Exercise objective: Please repeat all the entries. Nothing may differ.

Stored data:
————————
At the r2SCAN+rVV10 level, neutral Liᵢ in ordered PbS₀.₄Se₀.₄Te₀.₂ in Cm (relative to the pure elements, supercell of 30 atoms) (remark: doubtful: it includes the strain energy of another functional's geometry) shows an energy of formation of -0.38 eV.
At the HSE06 level, neutral V_C (next to 2 Ta and 4 Ti) in ordered TiTa₀.₅Nb₀.₅C₂ in Pmmm (relative to the pure elements, supercell of 32 atoms) (remark: doubtful: it includes the strain energy of another functional's geometry) shows an energy of formation of 0.86 eV.
According to r2SCAN+SOC, neutral V_Ir in LaTi₂Ir₂ in I4/mmm (relative to the pure elements, supercell of 25 atoms) (remark: doubtful: it includes the strain energy of another functional's geometry) has an energy of formation of 4.10 eV.
According to PET-MAD-S 1.6 (machine-learned potential), neutral Ag_Bi in Cs₄Ag₂PBi in Amm2 (relative to the pure elements, supercell of 32 atoms) has an energy of formation of 2.53 eV.
At the r²SCAN level, neutral V_In (site 3 of 5) in In₅GaNAs₅ in P1 (relative to the pure elements, supercell of 24 atoms) (remark: doubtful) shows an energy of formation of 3.43 eV.
According to r²SCAN, neutral Te_Sc (13-fold site) in Sc₆CoTe₂ in P-62m (relative to the pure elements, supercell of 27 atoms) has an energy of formation of -0.29 eV.
At the r²SCAN level, neutral Nb_Ge in Nb₃Ge₂ in P4/mbm (in the germanium-rich limit, using a cell of 30 atoms) shows an energy of formation of 3.61 eV.
At the PBEsol level, neutral V_Sb in Ti₇Nb₃Ga₃Sb₃ in P-62m (relative to the pure elements, supercell of 32 atoms) shows an energy of formation of 3.67 eV.
According to r2SCAN+D3(BJ)-ATM, neutral V_Cs in CsHg₂InTe₄ in I222 (relative to the pure elements, supercell of 32 atoms) (remark: doubtful: it includes the strain energy of another functional's geometry) has an energy of formation of 4.32 eV.
According to PBEsol, neutral Feᵢ in EuFe₄Sb₁₂ in Im-3 (relative to the pure elements, supercell of 34 atoms) (remark: not the ground state) has an energy of formation of 0.46 eV.
According to HSE06, neutral Au_Sb in Pd₂AuSnSb in P3m1 (relative to the pure elements, supercell of 30 atoms) (remark: doubtful: it includes the strain energy of another functional's geometry) has an energy of formation of 0.29 eV.
At the mBEEF level, neutral Ti_Si in TiPtSi in P6₃mc (relative to the pure elements, supercell of 36 atoms) (remark: doubtful: it includes the strain energy of another functional's geometry) shows an energy of formation of 1.75 eV.
At the PBEsol level, neutral V_O (next to 2 Ga and 1 W) in Ga₂MnWO₈ in Cmmm (relative to the pure elements, supercell of 24 atoms) shows an energy of formation of 4.17 eV.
————————
Solution below:
At the r2SCAN+rVV10 level, neutral Liᵢ in ordered PbS₀.₄Se₀.₄Te₀.₂ in Cm (relative to the pure elements, supercell of 30 atoms) (remark: doubtful: it includes the strain energy of another functional's geometry) shows an energy of formation of -0.38 eV.
At the HSE06 level, neutral V_C (next to 2 Ta and 4 Ti) in ordered TiTa₀.₅Nb₀.₅C₂ in Pmmm (relative to the pure elements, supercell of 32 atoms) (remark: doubtful: it includes the strain energy of another functional's geometry) shows an energy of formation of 0.86 eV.
According to r2SCAN+SOC, neutral V_Ir in LaTi₂Ir₂ in I4/mmm (relative to the pure elements, supercell of 25 atoms) (remark: doubtful: it includes the strain energy of another functional's geometry) has an energy of formation of 4.10 eV.
According to PET-MAD-S 1.6 (machine-learned potential), neutral Ag_Bi in Cs₄Ag₂PBi in Amm2 (relative to the pure elements, supercell of 32 atoms) has an energy of formation of 2.53 eV.
At the r²SCAN level, neutral V_In (site 3 of 5) in In₅GaNAs₅ in P1 (relative to the pure elements, supercell of 24 atoms) (remark: doubtful) shows an energy of formation of 3.43 eV.
According to r²SCAN, neutral Te_Sc (13-fold site) in Sc₆CoTe₂ in P-62m (relative to the pure elements, supercell of 27 atoms) has an energy of formation of -0.29 eV.
At the r²SCAN level, neutral Nb_Ge in Nb₃Ge₂ in P4/mbm (in the germanium-rich limit, using a cell of 30 atoms) shows an energy of formation of 3.61 eV.
At the PBEsol level, neutral V_Sb in Ti₇Nb₃Ga₃Sb₃ in P-62m (relative to the pure elements, supercell of 32 atoms) shows an energy of formation of 3.67 eV.
According to r2SCAN+D3(BJ)-ATM, neutral V_Cs in CsHg₂InTe₄ in I222 (relative to the pure elements, supercell of 32 atoms) (remark: doubtful: it includes the strain energy of another functional's geometry) has an energy of formation of 4.32 eV.
According to PBEsol, neutral Feᵢ in EuFe₄Sb₁₂ in Im-3 (relative to the pure elements, supercell of 34 atoms) (remark: not the ground state) has an energy of formation of 0.46 eV.
According to HSE06, neutral Au_Sb in Pd₂AuSnSb in P3m1 (relative to the pure elements, supercell of 30 atoms) (remark: doubtful: it includes the strain energy of another functional's geometry) has an energy of formation of 0.29 eV.
At the mBEEF level, neutral Ti_Si in TiPtSi in P6₃mc (relative to the pure elements, supercell of 36 atoms) (remark: doubtful: it includes the strain energy of another functional's geometry) shows an energy of formation of 1.75 eV.
At the PBEsol level, neutral V_O (next to 2 Ga and 1 W) in Ga₂MnWO₈ in Cmmm (relative to the pure elements, supercell of 24 atoms) shows an energy of formation of 4.17 eV.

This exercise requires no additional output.